What the task requires:
Write out only the lines running from the one that contains "When Al4InN5 [R-3m, No." to the end of the material, both ends included.

Listed entries:
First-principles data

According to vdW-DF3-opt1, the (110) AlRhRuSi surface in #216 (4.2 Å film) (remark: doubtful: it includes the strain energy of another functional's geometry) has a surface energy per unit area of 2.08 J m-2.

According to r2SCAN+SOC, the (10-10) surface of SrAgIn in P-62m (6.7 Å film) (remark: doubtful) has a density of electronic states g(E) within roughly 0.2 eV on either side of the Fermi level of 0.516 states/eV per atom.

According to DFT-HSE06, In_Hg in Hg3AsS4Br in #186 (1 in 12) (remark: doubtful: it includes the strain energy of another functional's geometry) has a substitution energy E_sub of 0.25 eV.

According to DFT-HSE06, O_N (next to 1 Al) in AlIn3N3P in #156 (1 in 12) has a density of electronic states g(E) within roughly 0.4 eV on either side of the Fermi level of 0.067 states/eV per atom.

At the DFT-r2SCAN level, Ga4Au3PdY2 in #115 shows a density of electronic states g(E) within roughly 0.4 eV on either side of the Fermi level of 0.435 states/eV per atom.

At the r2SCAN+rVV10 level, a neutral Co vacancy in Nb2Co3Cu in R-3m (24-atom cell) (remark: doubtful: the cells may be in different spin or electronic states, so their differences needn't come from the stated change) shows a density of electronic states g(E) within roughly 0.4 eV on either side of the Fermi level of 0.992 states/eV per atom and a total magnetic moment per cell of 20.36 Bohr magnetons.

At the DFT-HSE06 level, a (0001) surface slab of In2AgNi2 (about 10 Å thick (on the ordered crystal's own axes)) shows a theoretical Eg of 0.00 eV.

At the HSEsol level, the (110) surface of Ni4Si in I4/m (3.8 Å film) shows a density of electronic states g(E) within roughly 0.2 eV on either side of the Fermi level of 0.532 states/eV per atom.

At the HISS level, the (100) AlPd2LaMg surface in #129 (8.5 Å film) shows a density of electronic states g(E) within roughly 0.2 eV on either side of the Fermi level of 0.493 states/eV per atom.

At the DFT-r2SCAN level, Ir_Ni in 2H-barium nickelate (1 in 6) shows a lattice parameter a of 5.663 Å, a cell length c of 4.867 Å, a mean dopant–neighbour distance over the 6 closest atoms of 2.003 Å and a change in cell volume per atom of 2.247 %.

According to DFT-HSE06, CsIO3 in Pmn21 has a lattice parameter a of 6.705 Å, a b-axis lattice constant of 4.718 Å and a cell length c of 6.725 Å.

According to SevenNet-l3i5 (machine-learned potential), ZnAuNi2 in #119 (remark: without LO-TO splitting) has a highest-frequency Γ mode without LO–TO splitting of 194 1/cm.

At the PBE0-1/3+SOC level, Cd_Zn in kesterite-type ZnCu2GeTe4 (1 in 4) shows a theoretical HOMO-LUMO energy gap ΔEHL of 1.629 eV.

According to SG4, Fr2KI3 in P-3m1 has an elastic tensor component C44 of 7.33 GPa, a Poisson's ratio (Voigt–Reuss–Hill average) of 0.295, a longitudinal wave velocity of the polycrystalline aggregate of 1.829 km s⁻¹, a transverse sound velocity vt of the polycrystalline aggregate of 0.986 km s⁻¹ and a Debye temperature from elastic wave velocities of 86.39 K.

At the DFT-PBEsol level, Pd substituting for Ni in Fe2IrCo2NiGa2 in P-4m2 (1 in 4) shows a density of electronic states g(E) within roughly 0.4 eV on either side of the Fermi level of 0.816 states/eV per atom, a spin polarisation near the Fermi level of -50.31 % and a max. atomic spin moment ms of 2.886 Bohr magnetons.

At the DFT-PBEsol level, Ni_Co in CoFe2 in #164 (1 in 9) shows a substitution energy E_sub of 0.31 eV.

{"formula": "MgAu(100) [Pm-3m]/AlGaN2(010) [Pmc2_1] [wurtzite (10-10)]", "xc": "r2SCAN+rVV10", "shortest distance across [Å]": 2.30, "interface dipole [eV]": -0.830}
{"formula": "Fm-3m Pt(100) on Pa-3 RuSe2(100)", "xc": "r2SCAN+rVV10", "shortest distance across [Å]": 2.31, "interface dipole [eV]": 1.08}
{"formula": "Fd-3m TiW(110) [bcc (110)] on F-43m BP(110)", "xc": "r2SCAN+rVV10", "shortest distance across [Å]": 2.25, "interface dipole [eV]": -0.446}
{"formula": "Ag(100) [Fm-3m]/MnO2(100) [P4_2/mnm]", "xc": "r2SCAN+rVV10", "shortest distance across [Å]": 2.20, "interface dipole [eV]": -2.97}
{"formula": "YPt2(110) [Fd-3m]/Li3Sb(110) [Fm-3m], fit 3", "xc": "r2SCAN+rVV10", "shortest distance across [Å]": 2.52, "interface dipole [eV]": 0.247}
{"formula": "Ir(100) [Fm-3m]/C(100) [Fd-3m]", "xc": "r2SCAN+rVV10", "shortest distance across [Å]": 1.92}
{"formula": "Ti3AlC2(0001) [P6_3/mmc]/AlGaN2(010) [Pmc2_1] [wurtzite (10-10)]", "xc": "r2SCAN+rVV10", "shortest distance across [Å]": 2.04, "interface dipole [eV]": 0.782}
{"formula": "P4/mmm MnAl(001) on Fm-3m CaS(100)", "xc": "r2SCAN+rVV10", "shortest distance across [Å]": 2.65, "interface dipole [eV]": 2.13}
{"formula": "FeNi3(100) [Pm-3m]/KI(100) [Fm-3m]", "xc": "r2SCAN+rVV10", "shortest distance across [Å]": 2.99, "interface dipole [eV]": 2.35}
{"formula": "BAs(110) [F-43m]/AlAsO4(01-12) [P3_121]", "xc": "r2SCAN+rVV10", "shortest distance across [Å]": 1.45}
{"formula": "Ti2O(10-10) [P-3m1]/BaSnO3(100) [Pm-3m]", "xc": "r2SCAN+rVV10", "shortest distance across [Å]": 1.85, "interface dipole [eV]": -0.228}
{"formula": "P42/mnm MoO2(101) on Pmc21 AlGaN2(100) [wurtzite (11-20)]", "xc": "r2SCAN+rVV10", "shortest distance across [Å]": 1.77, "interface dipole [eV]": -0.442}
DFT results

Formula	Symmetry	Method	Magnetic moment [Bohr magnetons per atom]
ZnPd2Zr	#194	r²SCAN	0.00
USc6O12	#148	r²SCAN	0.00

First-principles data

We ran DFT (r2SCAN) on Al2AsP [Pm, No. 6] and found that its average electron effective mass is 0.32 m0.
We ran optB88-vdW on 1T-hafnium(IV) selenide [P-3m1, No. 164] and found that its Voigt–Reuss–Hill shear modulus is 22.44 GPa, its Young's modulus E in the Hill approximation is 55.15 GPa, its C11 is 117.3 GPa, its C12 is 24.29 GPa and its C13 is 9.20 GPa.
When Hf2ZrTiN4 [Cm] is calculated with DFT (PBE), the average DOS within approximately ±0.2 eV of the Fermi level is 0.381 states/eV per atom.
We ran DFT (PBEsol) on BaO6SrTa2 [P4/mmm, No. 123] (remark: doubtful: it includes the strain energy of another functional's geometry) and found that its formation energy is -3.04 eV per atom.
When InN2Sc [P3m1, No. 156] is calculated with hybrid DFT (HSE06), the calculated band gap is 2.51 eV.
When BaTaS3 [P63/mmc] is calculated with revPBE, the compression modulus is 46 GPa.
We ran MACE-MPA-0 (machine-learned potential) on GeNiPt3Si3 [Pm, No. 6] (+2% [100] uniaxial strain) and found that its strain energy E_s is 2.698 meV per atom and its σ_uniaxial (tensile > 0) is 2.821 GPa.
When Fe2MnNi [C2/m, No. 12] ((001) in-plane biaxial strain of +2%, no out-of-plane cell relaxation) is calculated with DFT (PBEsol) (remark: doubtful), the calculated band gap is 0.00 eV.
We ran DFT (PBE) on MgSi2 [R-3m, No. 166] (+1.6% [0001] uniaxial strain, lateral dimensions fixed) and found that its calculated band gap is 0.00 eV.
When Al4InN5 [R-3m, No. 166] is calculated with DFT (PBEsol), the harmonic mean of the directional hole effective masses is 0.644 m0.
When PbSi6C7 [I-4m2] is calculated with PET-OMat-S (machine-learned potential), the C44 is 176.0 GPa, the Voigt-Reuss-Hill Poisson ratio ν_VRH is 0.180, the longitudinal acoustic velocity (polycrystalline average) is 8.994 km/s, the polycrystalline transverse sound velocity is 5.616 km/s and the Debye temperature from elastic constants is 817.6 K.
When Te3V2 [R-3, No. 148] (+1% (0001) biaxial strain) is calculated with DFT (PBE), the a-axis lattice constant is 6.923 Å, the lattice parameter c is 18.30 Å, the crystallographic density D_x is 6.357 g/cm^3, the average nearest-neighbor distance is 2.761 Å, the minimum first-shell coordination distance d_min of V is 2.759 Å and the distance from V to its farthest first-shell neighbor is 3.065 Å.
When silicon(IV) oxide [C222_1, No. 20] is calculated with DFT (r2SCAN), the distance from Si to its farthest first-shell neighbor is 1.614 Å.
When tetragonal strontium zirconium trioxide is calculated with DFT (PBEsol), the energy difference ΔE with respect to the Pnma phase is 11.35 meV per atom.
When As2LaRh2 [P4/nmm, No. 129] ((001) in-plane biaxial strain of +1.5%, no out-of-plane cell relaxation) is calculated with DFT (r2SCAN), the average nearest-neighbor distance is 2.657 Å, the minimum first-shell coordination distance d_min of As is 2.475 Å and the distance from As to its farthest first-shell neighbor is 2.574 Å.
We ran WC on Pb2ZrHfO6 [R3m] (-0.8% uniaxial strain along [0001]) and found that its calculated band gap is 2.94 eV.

Result for this task:
When Al4InN5 [R-3m, No. 166] is calculated with DFT (PBEsol), the harmonic mean of the directional hole effective masses is 0.644 m0.
When PbSi6C7 [I-4m2] is calculated with PET-OMat-S (machine-learned potential), the C44 is 176.0 GPa, the Voigt-Reuss-Hill Poisson ratio ν_VRH is 0.180, the longitudinal acoustic velocity (polycrystalline average) is 8.994 km/s, the polycrystalline transverse sound velocity is 5.616 km/s and the Debye temperature from elastic constants is 817.6 K.
When Te3V2 [R-3, No. 148] (+1% (0001) biaxial strain) is calculated with DFT (PBE), the a-axis lattice constant is 6.923 Å, the lattice parameter c is 18.30 Å, the crystallographic density D_x is 6.357 g/cm^3, the average nearest-neighbor distance is 2.761 Å, the minimum first-shell coordination distance d_min of V is 2.759 Å and the distance from V to its farthest first-shell neighbor is 3.065 Å.
When silicon(IV) oxide [C222_1, No. 20] is calculated with DFT (r2SCAN), the distance from Si to its farthest first-shell neighbor is 1.614 Å.
When tetragonal strontium zirconium trioxide is calculated with DFT (PBEsol), the energy difference ΔE with respect to the Pnma phase is 11.35 meV per atom.
When As2LaRh2 [P4/nmm, No. 129] ((001) in-plane biaxial strain of +1.5%, no out-of-plane cell relaxation) is calculated with DFT (r2SCAN), the average nearest-neighbor distance is 2.657 Å, the minimum first-shell coordination distance d_min of As is 2.475 Å and the distance from As to its farthest first-shell neighbor is 2.574 Å.
We ran WC on Pb2ZrHfO6 [R3m] (-0.8% uniaxial strain along [0001]) and found that its calculated band gap is 2.94 eV.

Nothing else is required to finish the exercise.